> [DIRECTIONS FOR THIS TASK]: One number is the full answer: how many lines in the records contain the word "Pnma"?
"""
# Values estimated by a neural network for possibly hypothetical materials (not simulated directly)

With ML-HSE06, we obtain for Ti2AsO4 in Fdd2 a birefringence of 0.228.

With ML-HSE06, we obtain for Ba3Gd3BW3N12 in P1 a birefringence of 0.087.

With ML-r2SCAN and HSE06, we obtain for BaCuAs2O7 in P-1 a birefringence of 0.079.

Calculations on GeMoSe5 in P2_1 with ML-HSE06 yield a birefringence of 0.519.

Calculations on YAlN2 in Pna2_1 with ML-r2SCAN, of the electrons alone, at long wavelengths yield a birefringence of 0.074.

Calculations on Ti3O3P2 in Cmcm with ML-r2SCAN yield a birefringence of 0.770.

Calculations on Zn2LaTaO6 in P2_1/c with ML-r2SCAN yield a birefringence of 0.047.

Calculations on Ca5BiP3O14 in Pnma with ML-HSE06 yield a birefringence of 0.024.

With ML-HSE06, we obtain for BaLaCoO4 in Pnma a birefringence of 0.080.

Calculations on TlErTe2 in R-3m with ML-r2SCAN and r2SCAN+rVV10 yield a birefringence of 0.114.

With ML-HSE06, we obtain for CaCd2S3 in P-3m1 a birefringence of 0.015.

Calculations on YV3O9 in C222_1 with ML-r2SCAN yield a birefringence of 0.101.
"""
> [SOLVED EXERCISE]: 2